PROBLEM DETAILS> Output only the lines below that start at the line containing "rVV10 predicts that" and end at the line containing "hybrid DFT (HSE06)", with both ends kept.

DATA EXCERPTS>

First-principles data

DFT (PBEsol) gives Ba2PdAuP2 (P-6m2) (remark: doubtful: the average over energy may be far from the value at the Fermi level itself, and can even change the other way) a D(E) averaged from about 0.2 eV below to about 0.2 eV above E_F of 0.216 states/eV per atom.

rVV10 predicts that monoclinic In2Sb2SeSTe4 (P2/m) has a V/N of 30.6 Å^3/atom.

DFT (r2SCAN) gives monoclinic CsKAuP (P21/m) (at 2 GPa) a V/N of 29.4 Å^3/atom.

hybrid DFT (HSE06) gives wolframite InTaO4 (P2/c) a computed minimum direct band gap of 5.506 eV.

PET-OMAD-S (machine-learned potential) gives rhombohedral Sn5SSe2Te2 (R3m) an enthalpy of formation of -0.38 eV/atom.

vdW-DF3-opt2 gives tetragonal LaMo2Ge2C (P4/mmm) a D(E) averaged from about 0.2 eV below to about 0.2 eV above E_F of 0.531 states/eV per atom.

DFT (PBEsol) gives orthorhombic Hf2ZrTiSi2 (Fmm2) an enthalpy of formation of -0.76 eV/atom.

r²SCAN-L predicts that hexagonal MoAs (P63/mmc) has a D(E) averaged from about 0.2 eV below to about 0.2 eV above E_F of 0.513 states/eV per atom.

RESPONSE>
rVV10 predicts that monoclinic In2Sb2SeSTe4 (P2/m) has a V/N of 30.6 Å^3/atom.

DFT (r2SCAN) gives monoclinic CsKAuP (P21/m) (at 2 GPa) a V/N of 29.4 Å^3/atom.

hybrid DFT (HSE06) gives wolframite InTaO4 (P2/c) a computed minimum direct band gap of 5.506 eV.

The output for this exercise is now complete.